Looking at the listing below, retype exactly the lines starting at the one containing "Crystal & Symmetry" and ending at the one containing "B₆CrO₁₈ScSr₆ & R3̄, No.", both included, and nothing else.
+++
Simulation summary

With one-shot HSE06 on r2SCAN+rVV10 orbitals and geometries, we obtain for a slab model of the orthorhombic Pca21 Hf0.5Zr0.5O2 (111) surface (free-standing, 2 cation layers) (polar axis c, Hf and Zr in alternate planes, with 1 × (F⁻ added on the positive face and O replaced by F on the negative face) per 45 Å² cell) (remark: this method missed its lab check; the k-mesh can miss a band edge) a bulk-referenced ionization potential of the positively polarized surface of 8.55 eV and an ionization energy (IE) from the bulk VBM at the face with negative polarization charge of 8.01 eV. Calculations on a substrate-free ZrO2 film 6 cation layers thick, cut parallel to the (100) plane of the monoclinic P21/c crystal (at +3% biaxial strain, bare) with HSE06 on r2SCAN+rVV10 geometries (remark: not checked against measurements; the k-mesh can miss a band edge) yield a VBM depth below the mean vacuum level of the two faces of 8.30 eV, an electron affinity E_vac − E_C (avg. of both sides) of 3.39 eV and a calculated band gap E_g (counting any surface states) of 4.91 eV. With HSE06 on r2SCAN+rVV10 geometries, we obtain for a free-standing (100) slab of antipolar orthorhombic (Pbca) HfO2 with 6 cation layers (indexed on a 10.0 × 5.2 × 5.0 Å cell, with 1 × (O replaced by NH) on each face per 26 Å² cell) (remark: not checked against measurements; sensitive to the arrangement of H; the k-mesh can miss a band edge) a VBM depth below the mean vacuum level of the two faces of 6.32 eV, an electron affinity E_vac − E_C (avg. of both sides) of 2.09 eV and a calculated band gap E_g (counting any surface states) of 4.22 eV.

Computed values

Crystal & Symmetry & Case & Theory & Third-order force as a percentage of the second-order force for classical thermal displacements & Four-phonon scattering as a percentage of all scattering of heat-carrying phonons & Percentage contribution of tunneling to thermal conductivity \\
\hline
B₂Se₆Sr₃ & C2/c, No. 15 & at 600 kelvin & r²SCAN+rVV10 & 26 & 12 & 31 \\
Fe₂RbS₃ & Cmcm, No. 63 & at 300 kelvin & DFT-r2SCAN & 21 & 20 & 9 \\
PbSb2O6-type O₆Sb₂Sr & P3̄1m, No. 162 & at 300 kelvin & DFT-r2SCAN & 13 & 5 & 2 \\
ε-Ag₃Sn & Pmmn, No. 59 & at 300 kelvin & DFT-r2SCAN & 28 & 20 & 19 \\
CrO₃V & R3̄, No. 148 & at 600 kelvin & r²SCAN+U & 20 & 4 & 4 \\
SrIn2Se2S2 & Cccm & at 600 K & r²SCAN+rVV10 & 27 & 16 & 13 \\
delafossite CoO₂Pd & R3̄m, No. 166 & at 300 kelvin & r²SCAN+U & 12 & 8 & 0.00 \\
CaFe2O4-type O₄Sc₂Sr & - & at 300 kelvin & DFT-r2SCAN & 13 & 4 & 7 \\
MnO₆PtSb & C2/c, No. 15 & at 300 kelvin & r²SCAN+U & 14 & 3 & 3 \\
GeMgO₆Te & P3̄1c, No. 163 & at 300 kelvin & DFT-r2SCAN & 12 & 3 & 3 \\
α-CaO₈P₂Zn₂ & - & at 300 kelvin & DFT-r2SCAN & 14 & 18 & 17 \\
Ba3ThSe7 & Imm2 & at 600 K & r²SCAN+rVV10 & 30 & 13 & 21 \\
double perovskite Ca₂LuNbO₆ & - & at 300 kelvin & DFT-r2SCAN & 16 & 12 & 17 \\
B₆CrO₁₈ScSr₆ & R3̄, No. 148 & at 300 kelvin & r²SCAN+U & 14 & 6 & 14 \\
InIrO₆Sc & P3̄1c, No. 163 & at 300 kelvin & DFT-r2SCAN & 15 & 4 & 3 \\
Na₂O₇P₂Pd & C2/c, No. 15 & at 600 kelvin & DFT-r2SCAN & 19 & 28 & 43 \\
CsCuO & Cmcm, No. 63 & at 300 kelvin & r²SCAN+rVV10 & 24 & 18 & 7 \\
SrGe2O5 & Cmce & at 300 K & DFT-r2SCAN & 14 & 18 & 16 \\
Ni₃O₆Pd & R3, No. 146 & at 300 kelvin & r²SCAN+U & 13 & 3 & 1 \\
CdClO₃V & Pnma, No. 62 & at 300 kelvin & DFT-r2SCAN & 16 & 17 & 20 \\
Al₃B₄O₁₂Tm & R32, No. 155 & at 300 kelvin & DFT-r2SCAN & 11 & 7 & 7 \\
In₂Se₆Zn₃ & R3, No. 146 & at 300 kelvin & r²SCAN+rVV10 & 20 & 9 & 2 \\
RbRa2Ni2F9 & R3m & at 300 K & r²SCAN+U & 23 & 10 & 20 \\
AlMgS₄Y & Imma, No. 74 & at 600 kelvin & DFT-r2SCAN & 26 & 13 & 13 \\
PbCl2-type ThS2 & Pnma & at 600 K & DFT-r2SCAN & 21 & 19 & 18 \\
CuEr₃GeS₇ & P6₃, No. 173 & at 300 kelvin & DFT-r2SCAN & 17 & 8 & 10 \\
Ga₃Os & P4₂/mnm, No. 136 & at 300 kelvin & DFT-r2SCAN & 14 & 5 & 3 \\
O₈Sn₃Sr₂ & P6₃mc, No. 186 & at 300 kelvin & DFT-r2SCAN & 16 & 3 & 7 \\
NiAs-type AlP & P6₃/mmc, No. 194 & at 600 kelvin & DFT-r2SCAN & 26 & 15 & 13 \\
AsS₃Sc & Pnma, No. 62 & at 300 kelvin & r²SCAN+rVV10 & 18 & 7 & 4 \\
Co₂O₃Te & C2/c, No. 15 & at 600 kelvin & r²SCAN+U & 26 & 16 & 16 \\
xenotime YPO4 & I41/amd & at 300 K & DFT-r2SCAN & 13 & 5 & 2 \\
+++
### Answer space
Crystal & Symmetry & Case & Theory & Third-order force as a percentage of the second-order force for classical thermal displacements & Four-phonon scattering as a percentage of all scattering of heat-carrying phonons & Percentage contribution of tunneling to thermal conductivity \\
\hline
B₂Se₆Sr₃ & C2/c, No. 15 & at 600 kelvin & r²SCAN+rVV10 & 26 & 12 & 31 \\
Fe₂RbS₃ & Cmcm, No. 63 & at 300 kelvin & DFT-r2SCAN & 21 & 20 & 9 \\
PbSb2O6-type O₆Sb₂Sr & P3̄1m, No. 162 & at 300 kelvin & DFT-r2SCAN & 13 & 5 & 2 \\
ε-Ag₃Sn & Pmmn, No. 59 & at 300 kelvin & DFT-r2SCAN & 28 & 20 & 19 \\
CrO₃V & R3̄, No. 148 & at 600 kelvin & r²SCAN+U & 20 & 4 & 4 \\
SrIn2Se2S2 & Cccm & at 600 K & r²SCAN+rVV10 & 27 & 16 & 13 \\
delafossite CoO₂Pd & R3̄m, No. 166 & at 300 kelvin & r²SCAN+U & 12 & 8 & 0.00 \\
CaFe2O4-type O₄Sc₂Sr & - & at 300 kelvin & DFT-r2SCAN & 13 & 4 & 7 \\
MnO₆PtSb & C2/c, No. 15 & at 300 kelvin & r²SCAN+U & 14 & 3 & 3 \\
GeMgO₆Te & P3̄1c, No. 163 & at 300 kelvin & DFT-r2SCAN & 12 & 3 & 3 \\
α-CaO₈P₂Zn₂ & - & at 300 kelvin & DFT-r2SCAN & 14 & 18 & 17 \\
Ba3ThSe7 & Imm2 & at 600 K & r²SCAN+rVV10 & 30 & 13 & 21 \\
double perovskite Ca₂LuNbO₆ & - & at 300 kelvin & DFT-r2SCAN & 16 & 12 & 17 \\
B₆CrO₁₈ScSr₆ & R3̄, No. 148 & at 300 kelvin & r²SCAN+U & 14 & 6 & 14 \\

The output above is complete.